Return exactly the lines of the records below, starting at the line that contains "O 6.426 10.12 4.961" and ending at the line that contains "O 7.259 10.019 2.353", with both of those lines kept.

Stored data:
========================================

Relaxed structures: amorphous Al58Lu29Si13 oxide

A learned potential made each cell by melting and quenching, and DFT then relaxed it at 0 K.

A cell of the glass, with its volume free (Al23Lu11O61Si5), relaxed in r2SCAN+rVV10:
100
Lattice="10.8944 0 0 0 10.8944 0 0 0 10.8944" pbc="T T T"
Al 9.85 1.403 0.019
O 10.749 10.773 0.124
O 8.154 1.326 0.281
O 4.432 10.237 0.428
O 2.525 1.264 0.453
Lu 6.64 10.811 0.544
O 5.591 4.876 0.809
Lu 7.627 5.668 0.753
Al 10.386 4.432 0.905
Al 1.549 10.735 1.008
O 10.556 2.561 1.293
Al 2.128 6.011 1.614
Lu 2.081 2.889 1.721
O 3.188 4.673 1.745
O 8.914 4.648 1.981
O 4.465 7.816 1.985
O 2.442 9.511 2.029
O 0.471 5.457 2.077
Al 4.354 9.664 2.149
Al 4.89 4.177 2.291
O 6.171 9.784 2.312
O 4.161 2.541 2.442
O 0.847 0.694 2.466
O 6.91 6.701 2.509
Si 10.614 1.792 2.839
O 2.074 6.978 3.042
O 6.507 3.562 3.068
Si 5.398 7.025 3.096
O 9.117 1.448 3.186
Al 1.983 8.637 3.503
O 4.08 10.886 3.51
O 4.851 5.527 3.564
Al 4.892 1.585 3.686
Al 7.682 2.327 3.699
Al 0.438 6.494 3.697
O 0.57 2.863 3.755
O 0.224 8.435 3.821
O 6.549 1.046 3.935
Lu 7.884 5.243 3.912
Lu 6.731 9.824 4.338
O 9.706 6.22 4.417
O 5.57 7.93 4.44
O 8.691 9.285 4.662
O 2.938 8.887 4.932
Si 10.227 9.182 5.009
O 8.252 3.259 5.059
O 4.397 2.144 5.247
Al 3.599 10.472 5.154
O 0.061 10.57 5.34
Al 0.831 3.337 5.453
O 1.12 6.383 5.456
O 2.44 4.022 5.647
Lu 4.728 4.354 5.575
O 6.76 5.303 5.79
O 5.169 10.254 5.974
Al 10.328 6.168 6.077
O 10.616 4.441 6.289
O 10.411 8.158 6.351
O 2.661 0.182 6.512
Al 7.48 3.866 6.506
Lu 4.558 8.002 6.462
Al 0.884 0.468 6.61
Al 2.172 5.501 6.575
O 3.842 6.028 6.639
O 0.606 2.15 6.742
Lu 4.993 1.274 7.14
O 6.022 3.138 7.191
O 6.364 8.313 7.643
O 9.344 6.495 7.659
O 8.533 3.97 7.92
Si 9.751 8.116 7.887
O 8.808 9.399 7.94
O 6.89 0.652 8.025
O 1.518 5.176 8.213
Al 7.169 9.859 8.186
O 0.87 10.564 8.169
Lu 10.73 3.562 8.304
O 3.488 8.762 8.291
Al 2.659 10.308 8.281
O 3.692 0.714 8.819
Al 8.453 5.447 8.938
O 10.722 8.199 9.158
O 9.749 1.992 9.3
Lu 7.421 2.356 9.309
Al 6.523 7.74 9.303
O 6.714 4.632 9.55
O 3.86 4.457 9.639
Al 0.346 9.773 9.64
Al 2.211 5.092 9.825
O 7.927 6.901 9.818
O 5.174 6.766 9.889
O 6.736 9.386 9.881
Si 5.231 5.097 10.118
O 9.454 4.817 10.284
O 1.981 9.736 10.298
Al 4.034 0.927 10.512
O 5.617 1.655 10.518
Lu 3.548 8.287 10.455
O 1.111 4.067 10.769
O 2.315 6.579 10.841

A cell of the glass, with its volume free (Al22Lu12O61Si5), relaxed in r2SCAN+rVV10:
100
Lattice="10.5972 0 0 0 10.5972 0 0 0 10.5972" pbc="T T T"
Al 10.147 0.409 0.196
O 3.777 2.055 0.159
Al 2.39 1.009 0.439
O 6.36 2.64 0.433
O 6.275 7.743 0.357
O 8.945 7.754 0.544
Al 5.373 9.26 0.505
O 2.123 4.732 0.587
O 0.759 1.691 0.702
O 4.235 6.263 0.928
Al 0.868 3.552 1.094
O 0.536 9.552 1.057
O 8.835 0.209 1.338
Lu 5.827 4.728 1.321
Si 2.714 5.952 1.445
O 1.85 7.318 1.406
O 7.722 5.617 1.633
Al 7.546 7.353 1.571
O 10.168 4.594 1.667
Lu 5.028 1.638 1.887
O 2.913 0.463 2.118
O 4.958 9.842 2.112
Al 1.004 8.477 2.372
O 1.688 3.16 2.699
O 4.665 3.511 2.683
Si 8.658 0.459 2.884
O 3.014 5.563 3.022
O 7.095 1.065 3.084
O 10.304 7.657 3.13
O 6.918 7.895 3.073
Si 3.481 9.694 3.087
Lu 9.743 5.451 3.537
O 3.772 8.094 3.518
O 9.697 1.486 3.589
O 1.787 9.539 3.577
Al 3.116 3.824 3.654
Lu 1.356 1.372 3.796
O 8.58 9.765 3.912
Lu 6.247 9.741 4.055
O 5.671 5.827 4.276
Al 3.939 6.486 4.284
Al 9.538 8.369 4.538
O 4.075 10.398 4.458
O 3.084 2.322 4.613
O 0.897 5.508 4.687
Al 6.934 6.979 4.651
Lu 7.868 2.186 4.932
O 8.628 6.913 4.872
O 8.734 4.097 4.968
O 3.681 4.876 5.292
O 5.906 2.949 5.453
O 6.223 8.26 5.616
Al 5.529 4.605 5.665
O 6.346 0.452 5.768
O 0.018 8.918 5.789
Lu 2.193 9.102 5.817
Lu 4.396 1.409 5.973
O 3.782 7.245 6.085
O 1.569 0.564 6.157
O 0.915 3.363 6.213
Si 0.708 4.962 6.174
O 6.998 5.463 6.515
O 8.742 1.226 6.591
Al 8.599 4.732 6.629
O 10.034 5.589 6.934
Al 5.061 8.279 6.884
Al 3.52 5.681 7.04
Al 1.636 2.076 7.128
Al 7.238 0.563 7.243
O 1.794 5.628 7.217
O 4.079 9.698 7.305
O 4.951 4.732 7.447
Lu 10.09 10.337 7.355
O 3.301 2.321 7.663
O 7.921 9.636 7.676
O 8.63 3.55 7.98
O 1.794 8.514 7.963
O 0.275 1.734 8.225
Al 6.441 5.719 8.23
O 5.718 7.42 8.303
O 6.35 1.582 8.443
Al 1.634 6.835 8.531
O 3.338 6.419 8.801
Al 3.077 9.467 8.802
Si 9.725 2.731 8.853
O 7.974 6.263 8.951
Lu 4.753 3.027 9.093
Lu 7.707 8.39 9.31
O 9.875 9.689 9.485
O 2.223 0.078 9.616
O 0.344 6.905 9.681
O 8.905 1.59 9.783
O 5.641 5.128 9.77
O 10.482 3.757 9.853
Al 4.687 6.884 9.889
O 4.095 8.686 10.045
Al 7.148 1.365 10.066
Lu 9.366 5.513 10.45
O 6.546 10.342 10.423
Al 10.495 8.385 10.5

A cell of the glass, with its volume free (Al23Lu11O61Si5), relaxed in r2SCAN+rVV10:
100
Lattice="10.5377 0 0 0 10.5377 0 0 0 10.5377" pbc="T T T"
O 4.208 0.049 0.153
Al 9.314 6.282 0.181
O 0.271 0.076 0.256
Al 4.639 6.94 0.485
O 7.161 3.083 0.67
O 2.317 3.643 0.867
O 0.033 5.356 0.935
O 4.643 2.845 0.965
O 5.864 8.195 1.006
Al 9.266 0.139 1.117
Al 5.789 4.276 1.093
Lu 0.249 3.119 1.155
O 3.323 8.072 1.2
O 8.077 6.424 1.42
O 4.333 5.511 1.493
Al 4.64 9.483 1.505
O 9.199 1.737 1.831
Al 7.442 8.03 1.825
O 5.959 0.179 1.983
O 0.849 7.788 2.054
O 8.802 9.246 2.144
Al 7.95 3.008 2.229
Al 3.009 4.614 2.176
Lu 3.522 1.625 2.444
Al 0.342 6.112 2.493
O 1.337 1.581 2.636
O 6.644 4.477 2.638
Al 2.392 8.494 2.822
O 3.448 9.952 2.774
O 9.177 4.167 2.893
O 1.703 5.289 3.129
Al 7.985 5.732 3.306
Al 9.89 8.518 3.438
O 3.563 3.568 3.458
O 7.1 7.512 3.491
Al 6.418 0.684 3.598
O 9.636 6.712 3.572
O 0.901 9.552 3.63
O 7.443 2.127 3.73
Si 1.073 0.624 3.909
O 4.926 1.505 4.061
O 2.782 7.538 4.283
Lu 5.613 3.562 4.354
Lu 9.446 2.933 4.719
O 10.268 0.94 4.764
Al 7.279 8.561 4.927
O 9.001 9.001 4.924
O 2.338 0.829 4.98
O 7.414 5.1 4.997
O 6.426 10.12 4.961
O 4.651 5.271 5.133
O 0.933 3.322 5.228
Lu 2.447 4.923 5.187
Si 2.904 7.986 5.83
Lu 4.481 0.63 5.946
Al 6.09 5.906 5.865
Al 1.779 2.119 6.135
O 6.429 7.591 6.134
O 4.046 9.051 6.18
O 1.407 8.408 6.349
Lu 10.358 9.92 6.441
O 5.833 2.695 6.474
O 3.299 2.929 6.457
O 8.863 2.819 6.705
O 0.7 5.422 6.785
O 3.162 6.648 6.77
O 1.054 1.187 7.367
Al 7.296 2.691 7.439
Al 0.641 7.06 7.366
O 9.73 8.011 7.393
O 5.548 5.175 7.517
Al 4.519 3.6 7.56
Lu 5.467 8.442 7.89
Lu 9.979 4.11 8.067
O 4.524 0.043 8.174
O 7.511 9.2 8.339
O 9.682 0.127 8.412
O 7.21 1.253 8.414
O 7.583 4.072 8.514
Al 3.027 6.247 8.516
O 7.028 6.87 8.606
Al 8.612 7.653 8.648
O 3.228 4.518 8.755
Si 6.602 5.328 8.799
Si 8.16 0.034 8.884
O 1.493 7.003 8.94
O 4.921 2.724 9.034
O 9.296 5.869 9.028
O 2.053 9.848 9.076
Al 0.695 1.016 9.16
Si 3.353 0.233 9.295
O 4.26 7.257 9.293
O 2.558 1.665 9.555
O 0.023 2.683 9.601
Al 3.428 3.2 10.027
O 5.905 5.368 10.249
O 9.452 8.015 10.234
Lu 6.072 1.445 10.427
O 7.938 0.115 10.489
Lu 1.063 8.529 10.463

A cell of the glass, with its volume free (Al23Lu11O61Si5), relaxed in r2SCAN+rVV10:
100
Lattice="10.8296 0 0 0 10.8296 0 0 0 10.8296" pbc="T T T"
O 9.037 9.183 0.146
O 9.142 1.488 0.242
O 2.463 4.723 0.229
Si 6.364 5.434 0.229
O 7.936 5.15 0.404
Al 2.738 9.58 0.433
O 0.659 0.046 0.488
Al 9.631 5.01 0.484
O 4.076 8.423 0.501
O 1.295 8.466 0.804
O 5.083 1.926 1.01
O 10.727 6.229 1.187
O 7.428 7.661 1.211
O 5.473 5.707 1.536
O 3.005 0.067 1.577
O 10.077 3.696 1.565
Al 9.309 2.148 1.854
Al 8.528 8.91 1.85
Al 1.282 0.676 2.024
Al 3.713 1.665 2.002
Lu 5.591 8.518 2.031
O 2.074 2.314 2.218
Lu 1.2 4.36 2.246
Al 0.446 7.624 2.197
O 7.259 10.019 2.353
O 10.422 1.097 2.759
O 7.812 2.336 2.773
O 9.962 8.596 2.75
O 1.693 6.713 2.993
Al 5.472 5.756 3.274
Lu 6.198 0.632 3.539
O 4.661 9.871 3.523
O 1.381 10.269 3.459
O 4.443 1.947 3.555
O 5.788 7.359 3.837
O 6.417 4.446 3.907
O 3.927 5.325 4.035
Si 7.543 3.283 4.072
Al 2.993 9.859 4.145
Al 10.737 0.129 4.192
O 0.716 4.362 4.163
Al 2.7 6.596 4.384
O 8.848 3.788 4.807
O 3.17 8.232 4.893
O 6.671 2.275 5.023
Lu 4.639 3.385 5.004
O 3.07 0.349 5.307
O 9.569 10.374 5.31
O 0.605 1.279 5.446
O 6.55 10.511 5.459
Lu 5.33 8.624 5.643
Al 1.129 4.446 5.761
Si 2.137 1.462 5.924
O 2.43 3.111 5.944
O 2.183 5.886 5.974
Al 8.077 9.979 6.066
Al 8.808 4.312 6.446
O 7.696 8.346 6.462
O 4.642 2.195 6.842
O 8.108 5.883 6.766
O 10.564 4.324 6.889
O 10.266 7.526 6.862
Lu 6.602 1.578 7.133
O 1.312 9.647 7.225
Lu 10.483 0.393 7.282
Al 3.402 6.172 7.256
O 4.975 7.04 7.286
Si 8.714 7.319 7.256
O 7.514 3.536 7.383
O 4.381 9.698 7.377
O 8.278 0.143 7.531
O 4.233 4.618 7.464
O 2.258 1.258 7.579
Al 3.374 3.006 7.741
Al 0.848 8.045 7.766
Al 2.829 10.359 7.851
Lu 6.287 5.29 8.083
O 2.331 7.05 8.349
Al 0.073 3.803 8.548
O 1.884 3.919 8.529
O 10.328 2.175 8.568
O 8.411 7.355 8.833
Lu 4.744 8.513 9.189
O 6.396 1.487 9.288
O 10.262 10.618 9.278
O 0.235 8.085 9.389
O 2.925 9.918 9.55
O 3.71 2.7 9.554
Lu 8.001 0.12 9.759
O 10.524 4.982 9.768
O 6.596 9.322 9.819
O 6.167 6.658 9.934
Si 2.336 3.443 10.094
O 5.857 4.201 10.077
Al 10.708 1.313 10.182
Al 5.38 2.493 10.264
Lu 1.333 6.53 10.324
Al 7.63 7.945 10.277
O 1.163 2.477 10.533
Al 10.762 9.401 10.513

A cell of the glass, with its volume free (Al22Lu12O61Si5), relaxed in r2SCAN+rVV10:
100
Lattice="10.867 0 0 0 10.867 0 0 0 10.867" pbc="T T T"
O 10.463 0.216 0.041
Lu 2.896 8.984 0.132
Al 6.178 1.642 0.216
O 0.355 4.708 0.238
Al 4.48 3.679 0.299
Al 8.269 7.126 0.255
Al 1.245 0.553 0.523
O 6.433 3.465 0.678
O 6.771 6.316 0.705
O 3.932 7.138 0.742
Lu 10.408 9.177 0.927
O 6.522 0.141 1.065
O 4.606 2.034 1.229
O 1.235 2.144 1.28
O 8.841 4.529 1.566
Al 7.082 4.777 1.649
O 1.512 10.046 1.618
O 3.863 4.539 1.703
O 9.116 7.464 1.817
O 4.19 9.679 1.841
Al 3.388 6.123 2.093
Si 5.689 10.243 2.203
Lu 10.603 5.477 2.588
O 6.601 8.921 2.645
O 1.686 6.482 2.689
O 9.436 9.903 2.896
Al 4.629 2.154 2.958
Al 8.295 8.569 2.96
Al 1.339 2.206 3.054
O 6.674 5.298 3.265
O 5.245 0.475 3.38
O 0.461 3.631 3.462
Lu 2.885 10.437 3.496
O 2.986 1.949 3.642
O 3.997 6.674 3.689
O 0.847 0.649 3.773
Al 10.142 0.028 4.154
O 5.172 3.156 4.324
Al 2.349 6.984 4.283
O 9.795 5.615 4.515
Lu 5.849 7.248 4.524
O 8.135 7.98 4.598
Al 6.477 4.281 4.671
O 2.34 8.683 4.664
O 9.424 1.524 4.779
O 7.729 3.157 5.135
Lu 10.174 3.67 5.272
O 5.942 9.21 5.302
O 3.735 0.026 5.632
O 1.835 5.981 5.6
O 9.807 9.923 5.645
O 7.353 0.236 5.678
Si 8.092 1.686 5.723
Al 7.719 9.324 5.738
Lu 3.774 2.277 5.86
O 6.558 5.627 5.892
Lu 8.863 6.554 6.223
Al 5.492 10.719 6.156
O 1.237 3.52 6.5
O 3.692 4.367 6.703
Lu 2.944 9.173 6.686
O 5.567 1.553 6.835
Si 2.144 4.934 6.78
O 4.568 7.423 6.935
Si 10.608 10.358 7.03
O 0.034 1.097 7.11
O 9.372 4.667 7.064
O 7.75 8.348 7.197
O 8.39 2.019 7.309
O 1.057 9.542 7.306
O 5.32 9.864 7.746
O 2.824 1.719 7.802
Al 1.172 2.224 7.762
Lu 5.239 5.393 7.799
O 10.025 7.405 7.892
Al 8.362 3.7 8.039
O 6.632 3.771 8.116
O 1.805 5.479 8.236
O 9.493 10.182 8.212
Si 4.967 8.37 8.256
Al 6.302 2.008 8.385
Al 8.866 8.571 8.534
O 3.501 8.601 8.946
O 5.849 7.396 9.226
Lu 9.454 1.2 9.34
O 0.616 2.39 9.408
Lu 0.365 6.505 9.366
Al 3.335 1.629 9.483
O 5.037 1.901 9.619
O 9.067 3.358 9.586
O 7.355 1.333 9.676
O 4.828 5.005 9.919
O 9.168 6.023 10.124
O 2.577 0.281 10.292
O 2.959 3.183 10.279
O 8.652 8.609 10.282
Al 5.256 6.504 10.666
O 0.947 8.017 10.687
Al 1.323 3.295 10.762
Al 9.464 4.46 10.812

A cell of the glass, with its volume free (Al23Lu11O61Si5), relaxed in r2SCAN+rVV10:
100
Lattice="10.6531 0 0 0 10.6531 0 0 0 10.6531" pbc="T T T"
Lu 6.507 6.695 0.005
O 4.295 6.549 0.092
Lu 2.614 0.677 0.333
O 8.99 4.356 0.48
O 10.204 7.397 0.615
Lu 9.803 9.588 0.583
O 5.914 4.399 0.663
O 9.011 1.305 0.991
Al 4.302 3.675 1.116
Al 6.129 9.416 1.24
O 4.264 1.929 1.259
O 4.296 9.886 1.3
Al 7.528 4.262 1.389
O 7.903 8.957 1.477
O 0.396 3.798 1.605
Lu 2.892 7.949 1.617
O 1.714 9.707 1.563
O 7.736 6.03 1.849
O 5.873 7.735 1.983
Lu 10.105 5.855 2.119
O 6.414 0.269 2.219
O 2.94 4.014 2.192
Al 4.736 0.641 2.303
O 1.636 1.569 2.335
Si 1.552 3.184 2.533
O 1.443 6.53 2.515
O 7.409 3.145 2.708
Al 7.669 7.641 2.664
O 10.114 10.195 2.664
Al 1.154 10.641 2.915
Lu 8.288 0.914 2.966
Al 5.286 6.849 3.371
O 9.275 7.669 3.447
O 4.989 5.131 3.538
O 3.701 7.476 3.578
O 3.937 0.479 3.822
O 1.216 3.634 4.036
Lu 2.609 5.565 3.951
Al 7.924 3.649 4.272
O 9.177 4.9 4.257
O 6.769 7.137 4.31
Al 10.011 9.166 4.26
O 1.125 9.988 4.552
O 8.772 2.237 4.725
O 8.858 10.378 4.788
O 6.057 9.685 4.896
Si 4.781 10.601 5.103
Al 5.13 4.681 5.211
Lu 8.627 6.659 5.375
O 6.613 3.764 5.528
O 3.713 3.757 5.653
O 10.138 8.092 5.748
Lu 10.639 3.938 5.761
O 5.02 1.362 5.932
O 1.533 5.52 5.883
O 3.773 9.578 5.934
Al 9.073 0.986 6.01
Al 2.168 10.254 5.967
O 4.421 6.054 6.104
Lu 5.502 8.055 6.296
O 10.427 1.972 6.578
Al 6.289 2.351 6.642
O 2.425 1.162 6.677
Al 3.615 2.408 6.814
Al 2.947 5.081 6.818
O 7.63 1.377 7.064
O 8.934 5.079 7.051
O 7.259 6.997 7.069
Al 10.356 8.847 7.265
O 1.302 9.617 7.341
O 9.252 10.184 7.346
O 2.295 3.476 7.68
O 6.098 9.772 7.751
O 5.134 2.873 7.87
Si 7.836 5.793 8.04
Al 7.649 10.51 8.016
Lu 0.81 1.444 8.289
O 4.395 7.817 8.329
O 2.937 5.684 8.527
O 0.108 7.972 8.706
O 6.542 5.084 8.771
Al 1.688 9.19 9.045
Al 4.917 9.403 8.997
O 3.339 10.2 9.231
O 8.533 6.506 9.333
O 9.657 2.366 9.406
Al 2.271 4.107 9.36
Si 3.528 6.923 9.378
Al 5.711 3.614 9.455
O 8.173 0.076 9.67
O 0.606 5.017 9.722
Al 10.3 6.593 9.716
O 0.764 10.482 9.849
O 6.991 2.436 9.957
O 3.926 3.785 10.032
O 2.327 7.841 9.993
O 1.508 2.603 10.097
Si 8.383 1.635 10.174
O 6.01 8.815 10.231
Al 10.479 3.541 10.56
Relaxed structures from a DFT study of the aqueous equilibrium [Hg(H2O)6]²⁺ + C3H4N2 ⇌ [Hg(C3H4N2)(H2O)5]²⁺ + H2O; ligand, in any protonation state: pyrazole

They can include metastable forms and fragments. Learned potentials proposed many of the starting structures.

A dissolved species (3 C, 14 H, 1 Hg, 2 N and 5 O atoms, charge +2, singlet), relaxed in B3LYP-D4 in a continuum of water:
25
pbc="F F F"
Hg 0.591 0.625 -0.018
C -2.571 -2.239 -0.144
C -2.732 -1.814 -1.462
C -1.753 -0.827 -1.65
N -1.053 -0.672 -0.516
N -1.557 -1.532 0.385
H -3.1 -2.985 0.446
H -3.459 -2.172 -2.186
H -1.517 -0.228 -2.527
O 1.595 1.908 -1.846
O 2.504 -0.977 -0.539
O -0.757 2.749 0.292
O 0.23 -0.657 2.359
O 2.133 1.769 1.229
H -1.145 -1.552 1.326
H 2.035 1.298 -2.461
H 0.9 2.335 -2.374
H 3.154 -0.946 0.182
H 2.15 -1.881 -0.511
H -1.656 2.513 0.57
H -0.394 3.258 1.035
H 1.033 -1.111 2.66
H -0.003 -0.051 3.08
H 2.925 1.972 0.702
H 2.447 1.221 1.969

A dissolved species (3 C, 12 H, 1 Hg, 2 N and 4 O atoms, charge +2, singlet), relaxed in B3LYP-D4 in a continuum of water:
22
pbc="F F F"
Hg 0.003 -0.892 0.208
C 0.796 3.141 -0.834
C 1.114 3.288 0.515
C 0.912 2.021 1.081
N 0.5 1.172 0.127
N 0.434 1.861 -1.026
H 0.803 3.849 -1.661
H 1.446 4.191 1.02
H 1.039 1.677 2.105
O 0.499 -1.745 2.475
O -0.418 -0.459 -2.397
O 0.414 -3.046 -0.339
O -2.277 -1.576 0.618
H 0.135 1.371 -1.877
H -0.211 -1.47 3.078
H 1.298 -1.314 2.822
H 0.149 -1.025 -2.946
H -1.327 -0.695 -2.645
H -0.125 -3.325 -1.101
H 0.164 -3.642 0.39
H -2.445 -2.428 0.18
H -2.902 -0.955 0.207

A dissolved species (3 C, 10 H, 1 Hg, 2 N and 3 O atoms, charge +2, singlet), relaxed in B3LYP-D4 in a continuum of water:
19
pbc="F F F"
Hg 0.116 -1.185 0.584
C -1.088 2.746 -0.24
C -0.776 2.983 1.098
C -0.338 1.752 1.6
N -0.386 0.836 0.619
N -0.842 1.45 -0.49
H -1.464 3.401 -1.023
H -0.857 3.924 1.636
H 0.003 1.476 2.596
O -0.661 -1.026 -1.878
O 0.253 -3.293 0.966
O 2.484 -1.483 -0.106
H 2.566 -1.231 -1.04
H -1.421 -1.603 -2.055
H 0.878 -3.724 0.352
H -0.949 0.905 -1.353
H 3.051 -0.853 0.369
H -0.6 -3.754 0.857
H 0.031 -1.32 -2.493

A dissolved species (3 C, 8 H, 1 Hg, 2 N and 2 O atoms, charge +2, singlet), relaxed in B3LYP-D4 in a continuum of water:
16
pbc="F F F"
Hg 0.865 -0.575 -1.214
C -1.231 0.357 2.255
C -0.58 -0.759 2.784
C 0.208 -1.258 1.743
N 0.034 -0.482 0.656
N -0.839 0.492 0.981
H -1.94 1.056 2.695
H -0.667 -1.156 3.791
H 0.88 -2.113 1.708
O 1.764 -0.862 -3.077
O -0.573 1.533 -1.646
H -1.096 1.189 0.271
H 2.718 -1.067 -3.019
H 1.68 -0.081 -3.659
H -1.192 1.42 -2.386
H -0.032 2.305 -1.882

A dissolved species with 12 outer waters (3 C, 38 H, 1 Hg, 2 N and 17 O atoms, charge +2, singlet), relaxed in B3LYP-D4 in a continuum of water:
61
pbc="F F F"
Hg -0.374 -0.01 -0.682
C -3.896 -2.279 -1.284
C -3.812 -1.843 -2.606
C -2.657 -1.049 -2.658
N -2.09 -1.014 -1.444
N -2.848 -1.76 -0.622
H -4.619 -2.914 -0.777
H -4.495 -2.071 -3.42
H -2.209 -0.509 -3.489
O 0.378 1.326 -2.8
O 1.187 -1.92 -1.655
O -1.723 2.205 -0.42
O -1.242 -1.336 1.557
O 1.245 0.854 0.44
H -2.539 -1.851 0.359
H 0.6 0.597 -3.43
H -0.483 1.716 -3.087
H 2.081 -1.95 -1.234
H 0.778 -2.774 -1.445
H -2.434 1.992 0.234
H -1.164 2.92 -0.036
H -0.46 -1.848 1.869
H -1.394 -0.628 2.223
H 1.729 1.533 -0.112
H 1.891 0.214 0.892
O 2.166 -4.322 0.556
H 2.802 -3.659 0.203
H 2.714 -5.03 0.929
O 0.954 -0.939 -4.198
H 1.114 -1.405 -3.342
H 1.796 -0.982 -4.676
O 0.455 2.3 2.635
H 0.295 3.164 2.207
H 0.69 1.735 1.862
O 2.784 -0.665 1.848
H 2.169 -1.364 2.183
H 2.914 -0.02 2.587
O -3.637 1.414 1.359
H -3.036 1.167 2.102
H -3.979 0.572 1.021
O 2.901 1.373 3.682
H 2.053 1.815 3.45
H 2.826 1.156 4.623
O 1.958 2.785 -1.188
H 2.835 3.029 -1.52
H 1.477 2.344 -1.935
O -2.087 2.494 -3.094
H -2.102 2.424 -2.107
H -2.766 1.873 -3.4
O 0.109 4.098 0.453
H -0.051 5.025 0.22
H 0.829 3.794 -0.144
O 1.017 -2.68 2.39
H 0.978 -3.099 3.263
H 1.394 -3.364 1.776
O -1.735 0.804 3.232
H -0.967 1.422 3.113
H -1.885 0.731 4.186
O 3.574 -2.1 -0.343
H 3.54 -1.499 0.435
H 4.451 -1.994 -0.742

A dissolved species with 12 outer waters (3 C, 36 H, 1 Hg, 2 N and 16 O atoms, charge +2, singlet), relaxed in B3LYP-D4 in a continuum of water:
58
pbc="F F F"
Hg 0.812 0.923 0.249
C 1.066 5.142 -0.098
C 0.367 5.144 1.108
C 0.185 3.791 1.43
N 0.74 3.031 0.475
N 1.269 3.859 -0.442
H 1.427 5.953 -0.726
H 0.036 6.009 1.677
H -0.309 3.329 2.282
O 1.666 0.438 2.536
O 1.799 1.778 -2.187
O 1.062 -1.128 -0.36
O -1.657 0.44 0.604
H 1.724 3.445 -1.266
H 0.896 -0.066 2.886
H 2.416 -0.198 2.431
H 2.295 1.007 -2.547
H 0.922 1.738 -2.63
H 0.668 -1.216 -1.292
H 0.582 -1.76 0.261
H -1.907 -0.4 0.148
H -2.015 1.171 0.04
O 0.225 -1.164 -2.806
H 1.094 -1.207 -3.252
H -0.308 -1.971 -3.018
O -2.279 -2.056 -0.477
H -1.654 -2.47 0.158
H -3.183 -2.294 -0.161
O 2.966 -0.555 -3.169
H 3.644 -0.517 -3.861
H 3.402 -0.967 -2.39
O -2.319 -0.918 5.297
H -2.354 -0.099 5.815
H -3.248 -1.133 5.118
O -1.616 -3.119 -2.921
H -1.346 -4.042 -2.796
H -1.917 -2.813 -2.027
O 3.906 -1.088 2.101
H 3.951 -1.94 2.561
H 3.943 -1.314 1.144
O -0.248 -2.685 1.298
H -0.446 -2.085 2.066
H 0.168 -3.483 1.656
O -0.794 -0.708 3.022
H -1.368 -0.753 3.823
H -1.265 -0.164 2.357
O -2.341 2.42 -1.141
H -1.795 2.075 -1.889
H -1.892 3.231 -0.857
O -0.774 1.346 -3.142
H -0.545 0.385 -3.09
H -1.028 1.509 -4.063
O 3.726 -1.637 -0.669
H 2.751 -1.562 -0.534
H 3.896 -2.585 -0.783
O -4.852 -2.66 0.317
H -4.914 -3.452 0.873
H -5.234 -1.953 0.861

========================================

Reply to the task:
O 6.426 10.12 4.961
O 4.651 5.271 5.133
O 0.933 3.322 5.228
Lu 2.447 4.923 5.187
Si 2.904 7.986 5.83
Lu 4.481 0.63 5.946
Al 6.09 5.906 5.865
Al 1.779 2.119 6.135
O 6.429 7.591 6.134
O 4.046 9.051 6.18
O 1.407 8.408 6.349
Lu 10.358 9.92 6.441
O 5.833 2.695 6.474
O 3.299 2.929 6.457
O 8.863 2.819 6.705
O 0.7 5.422 6.785
O 3.162 6.648 6.77
O 1.054 1.187 7.367
Al 7.296 2.691 7.439
Al 0.641 7.06 7.366
O 9.73 8.011 7.393
O 5.548 5.175 7.517
Al 4.519 3.6 7.56
Lu 5.467 8.442 7.89
Lu 9.979 4.11 8.067
O 4.524 0.043 8.174
O 7.511 9.2 8.339
O 9.682 0.127 8.412
O 7.21 1.253 8.414
O 7.583 4.072 8.514
Al 3.027 6.247 8.516
O 7.028 6.87 8.606
Al 8.612 7.653 8.648
O 3.228 4.518 8.755
Si 6.602 5.328 8.799
Si 8.16 0.034 8.884
O 1.493 7.003 8.94
O 4.921 2.724 9.034
O 9.296 5.869 9.028
O 2.053 9.848 9.076
Al 0.695 1.016 9.16
Si 3.353 0.233 9.295
O 4.26 7.257 9.293
O 2.558 1.665 9.555
O 0.023 2.683 9.601
Al 3.428 3.2 10.027
O 5.905 5.368 10.249
O 9.452 8.015 10.234
Lu 6.072 1.445 10.427
O 7.938 0.115 10.489
Lu 1.063 8.529 10.463

A cell of the glass, with its volume free (Al23Lu11O61Si5), relaxed in r2SCAN+rVV10:
100
Lattice="10.8296 0 0 0 10.8296 0 0 0 10.8296" pbc="T T T"
O 9.037 9.183 0.146
O 9.142 1.488 0.242
O 2.463 4.723 0.229
Si 6.364 5.434 0.229
O 7.936 5.15 0.404
Al 2.738 9.58 0.433
O 0.659 0.046 0.488
Al 9.631 5.01 0.484
O 4.076 8.423 0.501
O 1.295 8.466 0.804
O 5.083 1.926 1.01
O 10.727 6.229 1.187
O 7.428 7.661 1.211
O 5.473 5.707 1.536
O 3.005 0.067 1.577
O 10.077 3.696 1.565
Al 9.309 2.148 1.854
Al 8.528 8.91 1.85
Al 1.282 0.676 2.024
Al 3.713 1.665 2.002
Lu 5.591 8.518 2.031
O 2.074 2.314 2.218
Lu 1.2 4.36 2.246
Al 0.446 7.624 2.197
O 7.259 10.019 2.353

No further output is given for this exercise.